#### INSTRUCTIONS FOR THE TASK
Write out, without any change, the lines in the material below that run from the line with "wurtzite GaN, complex" through the line with "We ran surrogate", both included.

#### SOURCE DATA
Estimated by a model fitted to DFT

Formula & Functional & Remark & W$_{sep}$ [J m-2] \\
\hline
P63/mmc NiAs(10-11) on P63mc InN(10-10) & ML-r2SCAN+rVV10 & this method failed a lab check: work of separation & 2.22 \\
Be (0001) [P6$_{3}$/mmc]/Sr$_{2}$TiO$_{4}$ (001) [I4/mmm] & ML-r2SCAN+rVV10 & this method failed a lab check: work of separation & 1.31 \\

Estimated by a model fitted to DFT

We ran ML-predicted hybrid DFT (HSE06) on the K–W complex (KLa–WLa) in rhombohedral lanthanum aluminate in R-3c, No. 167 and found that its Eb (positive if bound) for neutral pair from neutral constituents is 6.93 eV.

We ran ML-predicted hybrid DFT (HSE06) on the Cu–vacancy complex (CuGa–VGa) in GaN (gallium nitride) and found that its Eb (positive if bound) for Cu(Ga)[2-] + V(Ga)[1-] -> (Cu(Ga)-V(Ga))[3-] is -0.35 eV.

---

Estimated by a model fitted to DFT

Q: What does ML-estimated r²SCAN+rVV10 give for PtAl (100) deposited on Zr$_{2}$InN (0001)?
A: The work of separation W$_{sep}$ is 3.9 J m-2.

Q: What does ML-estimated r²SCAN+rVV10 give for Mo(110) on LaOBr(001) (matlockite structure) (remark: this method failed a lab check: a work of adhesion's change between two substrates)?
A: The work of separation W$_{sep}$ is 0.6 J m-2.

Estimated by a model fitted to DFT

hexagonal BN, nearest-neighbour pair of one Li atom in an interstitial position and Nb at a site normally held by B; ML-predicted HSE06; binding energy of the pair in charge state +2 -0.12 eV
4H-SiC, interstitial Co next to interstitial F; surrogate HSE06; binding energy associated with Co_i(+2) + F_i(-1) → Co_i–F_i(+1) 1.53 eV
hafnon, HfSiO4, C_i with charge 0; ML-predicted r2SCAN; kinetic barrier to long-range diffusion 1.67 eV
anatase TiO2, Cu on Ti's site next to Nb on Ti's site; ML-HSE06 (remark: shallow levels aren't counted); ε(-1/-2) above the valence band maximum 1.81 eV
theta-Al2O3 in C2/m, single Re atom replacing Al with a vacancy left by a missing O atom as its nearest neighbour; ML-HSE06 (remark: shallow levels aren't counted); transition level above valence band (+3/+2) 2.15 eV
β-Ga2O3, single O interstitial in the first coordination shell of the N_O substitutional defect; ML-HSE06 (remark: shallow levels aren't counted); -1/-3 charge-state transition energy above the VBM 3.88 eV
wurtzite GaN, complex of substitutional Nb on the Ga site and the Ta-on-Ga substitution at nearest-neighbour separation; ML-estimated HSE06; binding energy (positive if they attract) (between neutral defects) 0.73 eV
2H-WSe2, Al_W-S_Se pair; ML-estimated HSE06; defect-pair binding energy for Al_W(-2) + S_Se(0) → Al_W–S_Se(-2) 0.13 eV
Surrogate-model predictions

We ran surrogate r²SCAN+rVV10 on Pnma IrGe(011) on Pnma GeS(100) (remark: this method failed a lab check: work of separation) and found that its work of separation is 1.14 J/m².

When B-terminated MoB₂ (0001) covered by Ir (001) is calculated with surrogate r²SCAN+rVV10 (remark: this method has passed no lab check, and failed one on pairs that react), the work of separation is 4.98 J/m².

--

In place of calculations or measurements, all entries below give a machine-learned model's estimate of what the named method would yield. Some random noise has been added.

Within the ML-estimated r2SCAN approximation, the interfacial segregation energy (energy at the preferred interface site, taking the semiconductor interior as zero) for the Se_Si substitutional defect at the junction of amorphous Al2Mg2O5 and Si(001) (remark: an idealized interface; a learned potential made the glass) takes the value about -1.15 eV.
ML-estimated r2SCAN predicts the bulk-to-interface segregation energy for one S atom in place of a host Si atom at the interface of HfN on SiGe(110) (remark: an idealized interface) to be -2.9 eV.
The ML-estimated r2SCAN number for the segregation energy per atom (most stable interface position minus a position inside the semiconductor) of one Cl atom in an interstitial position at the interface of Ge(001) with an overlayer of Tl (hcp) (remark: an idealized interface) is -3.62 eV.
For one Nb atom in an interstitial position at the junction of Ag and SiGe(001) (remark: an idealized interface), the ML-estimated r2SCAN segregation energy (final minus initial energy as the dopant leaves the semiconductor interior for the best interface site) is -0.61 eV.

#### TASK SOLUTION
wurtzite GaN, complex of substitutional Nb on the Ga site and the Ta-on-Ga substitution at nearest-neighbour separation; ML-estimated HSE06; binding energy (positive if they attract) (between neutral defects) 0.73 eV
2H-WSe2, Al_W-S_Se pair; ML-estimated HSE06; defect-pair binding energy for Al_W(-2) + S_Se(0) → Al_W–S_Se(-2) 0.13 eV
Surrogate-model predictions

We ran surrogate r²SCAN+rVV10 on Pnma IrGe(011) on Pnma GeS(100) (remark: this method failed a lab check: work of separation) and found that its work of separation is 1.14 J/m².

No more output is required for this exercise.